Exercise details →
When the line containing "- chlorine substituting" is found in the data below, copy it and each line after it through the line containing "- Si-terminated C54-TiSi2(111)", exactly and with no others.

====== Provided data

- the gas-phase oxidative addition Ru(PhEt) + SiH4 → RuH(PhEt)(SiH3), PhEt: ethylbenzene: r2SCAN-D4 on a saddle from the learned potential OrbMol-v2 (remark: not checked against measurements; DFT didn't confirm this saddle) saddle-point electronic energy on the singlet PES relative to the reactant asymptote 42.7 kJ mol⁻¹
- Mg–Br pair (neutral atoms, isolated), lowest electronic state found, classical scattering by the repulsive part of the potential, Br striking Mg at rest, by laboratory energy: scalar-relativistic r2SCAN (remark: not checked against measurements) Sn at 429 eV 513 eV Å²
- CH3C(a) → CH3(a) + C(a) on the molybdenum (321) surface: harmonic transition-state theory on rev-vdW-DF2 (remark: this method missed its lab check on barriers) log10 k_fwd (s⁻¹) at 200 °C 2.2, log10 k_fwd (s⁻¹) at 300 °C 4.2, log10 k_fwd (s⁻¹) at 400 °C 5.6, log10 of the reverse rate coefficient in s⁻¹ per surface site at 300 °C, for unit coverages of the reacting species 0.9
- amorphous SiO2 with 4.1 OH/nm², (1-ethyl-1,4-cyclohexadiene)(ethylbenzene)ruthenium adsorbed on a full inhibitor layer of trimethoxy(propyl)silane (bound by Si(nPr)(OMe)3 + H* → SiC5H13O2* + CH4O; 2.8 per nm²), less one molecule per cell,, 1.45 nm² cell: transition-state theory on rev-vdW-DF2//r2SCAN+rVV10 (remark: not checked against measurements; one patch of a glass that a learned potential made; the slab has a lower form; with estimated vibrations) Arrhenius parameter Ea of molecular desorption at 250 °C 0.78 eV, common logarithm of k_des in s⁻¹ for the molecularly adsorbed species leaving intact at 150 °C 9.7, common logarithm of k_des in s⁻¹ for the molecularly adsorbed species leaving intact at 250 °C 11.5, common logarithm of k_des in s⁻¹ for the molecularly adsorbed species leaving intact at 350 °C 12.7
- wurtzite GaN (P63mc), interstitial Al, with the pure elements as reservoirs: rev-vdW-DF2 with HSE06 band edges (remark: a lower state may be missing; an unsure finite-size correction; not checked against measurements) formation energy ΔEf with the Fermi level at the center of the bandgap 3.57 eV, defect charge state q (EF at midgap) 3 e
- tetragonal ordered PtCd0.5Zn0.5 (P4/mmm): TASK (remark: not checked against measurements) specific Sharvin conductance, (001) plane 0.727 ×10¹⁵ S/m², specific Sharvin conductance, (100) plane 0.643 ×10¹⁵ S/m², specific Sharvin conductance, (110) plane 0.584 ×10¹⁵ S/m², specific Sharvin conductance, (101) plane 0.628 ×10¹⁵ S/m², specific Sharvin conductance, (111) plane 0.604 ×10¹⁵ S/m², ballistic conductance per area, mean over all planes 0.643 ×10¹⁵ S/m²
- OH⁺ + CuCl + 2e⁻ fragmentation channel of gas-phase CuCl(OH) under electron impact: r2SCAN-D4//ωB97X-D3(BJ) (remark: not checked against measurements; the double hybrid and the other functionals disagree) thermodynamic energy threshold E_thr at 0 K 16.03 eV
- W(110) (clean surface), reaction Hf(NMe2)4 → C8H23HfN4* + H* (by C-H scission; Hf(NMe2)4 = tetrakis(dimethylamido)hafnium) at a full inhibitor layer of butanoic acid (bound by nPrCOOH → C4H7O* + O* + ½ H2; 4.0 per nm²), less one molecule per cell,, 1.48 nm² cell: r2SCAN+rVV10 transition-state C–H distance (reacting atoms) 1.69 Å, transition-state H–W distance (reacting atoms) 1.98 Å, transition-state C–W distance (reacting atoms) 3.31 Å
- Al(C2H5)3* dissociation to Al(C2H5)2* and C2H5* on the Al-terminated θ-CuAl2(001) surface at an acac precoverage of 2.2 nm⁻², 1.83 nm² cell, acac: acetylacetonate: r2SCAN+rVV10//rev-vdW-DF2 (remark: the same calculation in rev-vdW-DF2 missed its lab check on clean surfaces' barriers; the layer has a lower arrangement that the search missed; the surface itself rearranges; the layer rearranges into a higher form than its reference, and a lower one may exist; only an estimate, as no saddle converged; it binds differently on the clean surface; the clean surface's cell may differ in width) transition-state destabilisation relative to the clean surface, both energies referenced to the gas (positive = less stable) 0.82 eV
- AlCl* and N(CH3)2* formation from Al(N(CH3)2)Cl* on the IrAl(110) surface terminated by aluminum and iridium: harmonic transition-state theory on RPBE//rev-vdW-DF2 log10 k_fwd (s⁻¹) at 200 °C 2.8, log10 k_fwd (s⁻¹) at 300 °C 4.5, log10 k_fwd (s⁻¹) at 400 °C 5.7, log10 of the reverse rate coefficient in s⁻¹ per surface site at 300 °C, for unit coverages of the reacting species 9.6
- pseudomorphic Ti film on Zr(0001), 3 monolayers: r2SCAN+rVV10 (remark: the slab's magnetism may be an artefact) surface work function 3.79 eV, minimum interatomic distance between the first monolayer and substrate Zr 2.99 Å, magnitude of the Hirshfeld spin population N↑ − N↓ per atom in the top layer 2.03 Bohr magnetons, surface-layer d-band centre with respect to the Fermi level 1.34 eV
- 5-layer stack of WSe2 in AbA CaC BcB CaC AbA stacking, sites lettered from the bottom, anions in capitals: r2SCAN+rVV10 (remark: not checked against measurements) atom-averaged electrostatic potential of layer 2 minus that of layer 1 (counting from the bottom) 54.7 mV, interlayer electron transfer from layer 1 up to layer 2 -1.50 ×10¹² cm⁻², atom-averaged electrostatic potential of layer 3 minus that of layer 2 (counting from the bottom) 48.1 mV, interlayer electron transfer from layer 2 up to layer 3 -1.47 ×10¹² cm⁻², atom-averaged electrostatic potential of layer 4 minus that of layer 3 (counting from the bottom) -48.1 mV, interlayer electron transfer from layer 3 up to layer 4 1.47 ×10¹² cm⁻²
- the second transition state in the aqueous cleavage of the Si-C bond of Si(OSiH3)(OH)2-CH3 (a cluster model of a low-k organosilicate) by F⁻, 3 further explicit waters, etchant at 1 mol/L, associative path; at this point: Si-C breaks and H transfer: ωB97M-V/SMD//B3LYP-D4 Wiberg bond index (WBI) for the Si-C bond to the departing group 0.21, q_IAO(central Si) 1.92 e, leaving C atom charge (IAO) -1.00 e
- tetragonal Ni4LuP2 (P42/mnm), r2SCAN structure: r2SCAN + spin-orbit coupling a-axis ρ₀λ figure of merit in the constant-mean-free-path approximation 21.1 ×10⁻¹⁶ Ω m², ρ₀λ product along c (constant mean free path approximation) 12.9 ×10⁻¹⁶ Ω m², ρλ (constant λ, from direction-averaged σ) 17.4 ×10⁻¹⁶ Ω m²
- amorphous In-Ga-Zn oxide (In:Ga:Zn = 4:2:3), In atom (bonded to 6 O; 3.25 Å from the defect) at interstitial H (charge -1; as H on metal; nearest metals Zn at 1.6 Å, In at 1.9 Å, In at 2.4 Å, In at 3.1 Å and In at 3.2 Å): HSE06 on r2SCAN geometries (remark: such values missed their lab check, which had only other elements; a learned potential made the glass; usually not the lowest form at this charge; includes a lasting rearrangement of the glass) indium-115 quadrupolar coupling C_Q -79 MHz
- AlN, Al-site Si (Si_Al), charge 0, spin 1/2, about Cs symmetry, nucleus: Al with 4 N at 1.88 to 1.95 Å, 2.85 Å from the atom with the most spin, mean of 2 alike: r2SCAN on HSE06 geometries (remark: this charge is never the stable one) e²qQ/h of ²⁷Al -2.65 MHz, atomic spin population (Voronoi partitioning) 0.107 electrons
- Ca–Sn pair (neutral atoms, isolated), lowest electronic state found, classical scattering by the repulsive part of the potential, Ca striking Sn at rest, by laboratory energy: scalar-relativistic r2SCAN (remark: not checked against measurements) Sn at 134 eV 237 eV Å², Sn at 401 eV 417 eV Å², Sn at 1338 eV 716 eV Å², Sn at 4013 eV 1070 eV Å²
- monoclinic HfO2, N interstitial (N_i), charge 0, spin 1/2, about C1 symmetry, nucleus: O with 3 Hf at 2.04 to 2.11 Å, 3.18 Å from the atom with the most spin: PBEsol on HSE06 geometries (remark: the sign means little, as η is near 1) nuclear quadrupole coupling constant of ¹⁷O 0.73 MHz
- Ru(0001) (clean surface), reaction Ru(dmbd)(CO)3 → C9H9O3Ru* + H* (by C-H scission; Ru(dmbd)(CO)3 = tricarbonyl(2,3-dimethylbutadiene)ruthenium) at a full inhibitor layer of acetic acid (bound by AcOH → C2H3O2* + ½ H2; 7.6 per nm²), less one molecule per cell,, 1.57 nm² cell: optB88-vdW//r2SCAN+rVV10 (remark: not checked against measurements; a product has no bond to the surface, and might desorb) final-state energy with products adsorbed, relative to reactants at infinite separation 0.52 eV
- chlorine substituting for oxygen in amorphous indium gallium zinc oxide (In:Ga:Zn = 2:1:1), charge +1, as a chloride ion, with Cl bonded to Zn at 2.48 Å, In at 2.54 Å, In at 2.58 Å, Zn at 2.70 Å: r2SCAN meta-GGA (remark: a learned potential made the glass) highest harmonic vibrational frequency of the defect atoms (host fixed) 268 cm-1, net atomic charge of that Cl from Bader analysis -0.64 e
- Si-terminated C54-TiSi2(111) with one Ti atom 1.8 Å below the surface replaced by Mg, axes a < b < c: rev-vdW-DF2 (remark: the clean surface is partly reconstructed) signed vertical distance of Mg above the clean slab's top atoms -1.26 Å, Mg offset from the lattice site 0.50 Å, nearest Mg–Si separation 2.68 Å, nearest Mg–Ti separation 3.04 Å, Bader net atomic charge Q(Mg) 1.52 e, max. host atom displacement 0.30 Å
- amorphous phase of In-Ga-Zn-O with 1:3:2 cation stoichiometry, In atom (bonded to 6 O; 2.68 Å from the defect) at interstitial H (charge +1; as a hydroxyl; nearest metals Zn at 2.5 Å, In at 2.7 Å, Zn at 2.8 Å, Ga at 3.0 Å and Zn at 3.0 Å): HSE06 on r2SCAN geometries (remark: such values missed their lab check, which had only other elements; a learned potential made the glass) indium-115 quadrupolar coupling C_Q 315 MHz
- Pd2Al3 (P-3m1), Al on Pd's site paired with one Pd vacancy: RPBE (remark: the same calculation in r2SCAN missed its lab check on diffusion in compounds; a lower path may exist) migration barrier perpendicular to the c axis 1.69 eV, activation enthalpy of diffusion perpendicular to c, ΔHf + ΔHm, at stoichiometry and 300 °C 2.88 eV, in-plane (basal) migration barrier Em (reference: lowest metastable intermediate on the path) 1.55 eV, activation energy for migration along [001] 2.30 eV, Ea of diffusion along [001], formation energy included, stoichiometric material at 300 °C 3.48 eV, activation energy for c-axis migration, measured from the lowest-lying metastable configuration on the path 2.17 eV
- the gas-phase dissociative electron attachment e⁻ + ReO(NMe2) → ReO + NMe2⁻: B2GP-PLYP-D3(BJ)//ωB97X-D3(BJ) (remark: not checked against measurements; a ground state's spin is unsure; lacks the spin-orbit correction) thermodynamic energy threshold E_thr at 0 K 3.65 eV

============

Answer for this exercise →
- chlorine substituting for oxygen in amorphous indium gallium zinc oxide (In:Ga:Zn = 2:1:1), charge +1, as a chloride ion, with Cl bonded to Zn at 2.48 Å, In at 2.54 Å, In at 2.58 Å, Zn at 2.70 Å: r2SCAN meta-GGA (remark: a learned potential made the glass) highest harmonic vibrational frequency of the defect atoms (host fixed) 268 cm-1, net atomic charge of that Cl from Bader analysis -0.64 e
- Si-terminated C54-TiSi2(111) with one Ti atom 1.8 Å below the surface replaced by Mg, axes a < b < c: rev-vdW-DF2 (remark: the clean surface is partly reconstructed) signed vertical distance of Mg above the clean slab's top atoms -1.26 Å, Mg offset from the lattice site 0.50 Å, nearest Mg–Si separation 2.68 Å, nearest Mg–Ti separation 3.04 Å, Bader net atomic charge Q(Mg) 1.52 e, max. host atom displacement 0.30 Å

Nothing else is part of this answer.